## To do
Please output every record exactly, keeping each line as it is.

## Provided material
Calculated properties

Pm-3m RbGeI3(110) on F-43m InP(110) | r2SCAN+rVV10 | interface separation energy: 0.297 J m⁻² | d_min (film–substrate): 3.08 angstrom | interfacial dipole: -0.621 eV
film of fcc Co(111) on cubic TiC(100) | r2SCAN+rVV10 | interface separation energy: 3.44 J m⁻² | d_min (film–substrate): 2.07 angstrom | work function difference (Co minus TiC): 0.399 eV
film of tetragonal MoSi₂(110) on hexagonal MoTe₂(0001), lattice match 2 | r2SCAN+rVV10 (remark: this method failed a lab check: work of separation) | interface separation energy: 0.801 J m⁻²
film of marcasite-type CuSe₂(010) on fcc Au(111), lattice match 2 | r2SCAN+rVV10 | interface separation energy: 1.04 J m⁻² | d_min (film–substrate): 2.54 angstrom | work function difference (CuSe₂ minus Au): -0.0952 eV
film of trigonal BaMg₂P₂(0001) on hexagonal WSe₂(0001) | r2SCAN+rVV10 | interface separation energy: 0.396 J m⁻² | d_min (film–substrate): 2.99 angstrom | interfacial dipole: -0.0930 eV
R-3m Ba2PCl(10-14) on P63/mmc BaNiO3(11-20), fit 2 | r2SCAN+rVV10 | interface separation energy: 1.37 J m⁻² | d_min (film–substrate): 1.61 angstrom | interfacial dipole: -1.27 eV
film of ilmenite-type CaSnO₃(011̄2) on cubic ZrO₂(111) | r2SCAN+rVV10 | interface separation energy: 1.48 J m⁻² | d_min (film–substrate): 2.02 angstrom | interfacial dipole: -1.37 eV
film of orthorhombic BaTiO₃(100) on rhombohedral TlBiS₂(011̄2) | r2SCAN+rVV10 | interface separation energy: 0.895 J m⁻² | d_min (film–substrate): 2.45 angstrom | interfacial dipole: -0.359 eV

Computed values

cyclo[C(CH$_2$CH$_3$)(O)CHCHCHCHCH]* on Mo(110) by rev-vdW-DF2 -> nearest-neighbour O_ads–Mo_surf distance 2.11 angstrom, nearest-neighbour C_ads–Mo_surf distance 2.20 angstrom, maximum C-C bond length within the adsorbate 1.53 angstrom, C-O bond length of the adsorbed species 1.50 angstrom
First-principles data

(010) CaMg2S3 surface (Immm), 10.8 Å film
functional: HISS
ionization energy: 6.17 eV

HfNbPt14 (Cmmm)
functional: GGA-PBEsol
formation energy per atom: -0.47 eV per atom

Y4Pd2Ag (R-3m)
functional: HSE
DOS within ~0.4 eV of EF: 0.636 states/eV per atom

(101) Y5Au4Al surface (P4/mmm), 13.9 Å film
functional: r2SCAN+SOC
workfunction: 3.57 eV

Ge2Si9C (Cm), neutral Si antisite on the Ge site (SiGe) (site 1 of 2), 48-atom cell
functional: HSE
theoretical maximum bandgap in the neighbourhood of the Fermi energy: 0.943 eV
theoretical gap between the highest occupied and lowest unoccupied levels: 0.943 eV

Ta3MoAs3P (Cm), neutral vacancy on the Ta sublattice (VTa) (site 1 of 3), 24-atom cell, from the pure elements
functional: HSE
remark: doubtful: it includes the strain energy of another functional's geometry
E_form: 2.70 eV

Cu2GaAlSe4 (I-42m), Al-site Cd (CdAl), 1 in 5
functional: r²SCAN
theoretical maximum bandgap in the neighbourhood of the Fermi energy: 0.680 eV
theoretical gap between the highest occupied and lowest unoccupied levels: 0.000 eV
lab value: undoped CuAl0.5Ga0.5Se2 (alloy): band gap 2.21 eV (single crystal, 10 K, from A exciton series, wavelength-modulated reflectivity)

MgCd2Cl6 (C2/m), two-dimensional crystal, 3 layers
functional: HSEsol
theoretical Eg: 5.19 eV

Calculated properties

rev-vdW-DF2 run on CH3CCHCC on Mo(321) (remark: this method missed its lab check) finished: formation energy (against CH4(g) and H2(g)) = 3.40 eV
transition-state theory on RPBE with r2SCAN+rVV10's prefactor run on single Ag self-adatom on Ag(111) under 1.5% biaxial compression (remark: not checked against measurements; only a scale, as the barrier is under 3 kT) finished: rate per path of hopping in the easiest direction (25 °C) = 2.1e+11 s⁻¹, rate per path of hopping in the easiest direction (100 °C) = 3e+11 s⁻¹, rate per path of hopping in the easiest direction (250 °C) = 4.5e+11 s⁻¹, rate per path of hopping in the easiest direction (400 °C) = 5.7e+11 s⁻¹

## Answer to this problem
Calculated properties

Pm-3m RbGeI3(110) on F-43m InP(110) | r2SCAN+rVV10 | interface separation energy: 0.297 J m⁻² | d_min (film–substrate): 3.08 angstrom | interfacial dipole: -0.621 eV
film of fcc Co(111) on cubic TiC(100) | r2SCAN+rVV10 | interface separation energy: 3.44 J m⁻² | d_min (film–substrate): 2.07 angstrom | work function difference (Co minus TiC): 0.399 eV
film of tetragonal MoSi₂(110) on hexagonal MoTe₂(0001), lattice match 2 | r2SCAN+rVV10 (remark: this method failed a lab check: work of separation) | interface separation energy: 0.801 J m⁻²
film of marcasite-type CuSe₂(010) on fcc Au(111), lattice match 2 | r2SCAN+rVV10 | interface separation energy: 1.04 J m⁻² | d_min (film–substrate): 2.54 angstrom | work function difference (CuSe₂ minus Au): -0.0952 eV
film of trigonal BaMg₂P₂(0001) on hexagonal WSe₂(0001) | r2SCAN+rVV10 | interface separation energy: 0.396 J m⁻² | d_min (film–substrate): 2.99 angstrom | interfacial dipole: -0.0930 eV
R-3m Ba2PCl(10-14) on P63/mmc BaNiO3(11-20), fit 2 | r2SCAN+rVV10 | interface separation energy: 1.37 J m⁻² | d_min (film–substrate): 1.61 angstrom | interfacial dipole: -1.27 eV
film of ilmenite-type CaSnO₃(011̄2) on cubic ZrO₂(111) | r2SCAN+rVV10 | interface separation energy: 1.48 J m⁻² | d_min (film–substrate): 2.02 angstrom | interfacial dipole: -1.37 eV
film of orthorhombic BaTiO₃(100) on rhombohedral TlBiS₂(011̄2) | r2SCAN+rVV10 | interface separation energy: 0.895 J m⁻² | d_min (film–substrate): 2.45 angstrom | interfacial dipole: -0.359 eV

Computed values

cyclo[C(CH$_2$CH$_3$)(O)CHCHCHCHCH]* on Mo(110) by rev-vdW-DF2 -> nearest-neighbour O_ads–Mo_surf distance 2.11 angstrom, nearest-neighbour C_ads–Mo_surf distance 2.20 angstrom, maximum C-C bond length within the adsorbate 1.53 angstrom, C-O bond length of the adsorbed species 1.50 angstrom
First-principles data

(010) CaMg2S3 surface (Immm), 10.8 Å film
functional: HISS
ionization energy: 6.17 eV

HfNbPt14 (Cmmm)
functional: GGA-PBEsol
formation energy per atom: -0.47 eV per atom

Y4Pd2Ag (R-3m)
functional: HSE
DOS within ~0.4 eV of EF: 0.636 states/eV per atom

(101) Y5Au4Al surface (P4/mmm), 13.9 Å film
functional: r2SCAN+SOC
workfunction: 3.57 eV

Ge2Si9C (Cm), neutral Si antisite on the Ge site (SiGe) (site 1 of 2), 48-atom cell
functional: HSE
theoretical maximum bandgap in the neighbourhood of the Fermi energy: 0.943 eV
theoretical gap between the highest occupied and lowest unoccupied levels: 0.943 eV

Ta3MoAs3P (Cm), neutral vacancy on the Ta sublattice (VTa) (site 1 of 3), 24-atom cell, from the pure elements
functional: HSE
remark: doubtful: it includes the strain energy of another functional's geometry
E_form: 2.70 eV

Cu2GaAlSe4 (I-42m), Al-site Cd (CdAl), 1 in 5
functional: r²SCAN
theoretical maximum bandgap in the neighbourhood of the Fermi energy: 0.680 eV
theoretical gap between the highest occupied and lowest unoccupied levels: 0.000 eV
lab value: undoped CuAl0.5Ga0.5Se2 (alloy): band gap 2.21 eV (single crystal, 10 K, from A exciton series, wavelength-modulated reflectivity)

MgCd2Cl6 (C2/m), two-dimensional crystal, 3 layers
functional: HSEsol
theoretical Eg: 5.19 eV

Calculated properties

rev-vdW-DF2 run on CH3CCHCC on Mo(321) (remark: this method missed its lab check) finished: formation energy (against CH4(g) and H2(g)) = 3.40 eV
transition-state theory on RPBE with r2SCAN+rVV10's prefactor run on single Ag self-adatom on Ag(111) under 1.5% biaxial compression (remark: not checked against measurements; only a scale, as the barrier is under 3 kT) finished: rate per path of hopping in the easiest direction (25 °C) = 2.1e+11 s⁻¹, rate per path of hopping in the easiest direction (100 °C) = 3e+11 s⁻¹, rate per path of hopping in the easiest direction (250 °C) = 4.5e+11 s⁻¹, rate per path of hopping in the easiest direction (400 °C) = 5.7e+11 s⁻¹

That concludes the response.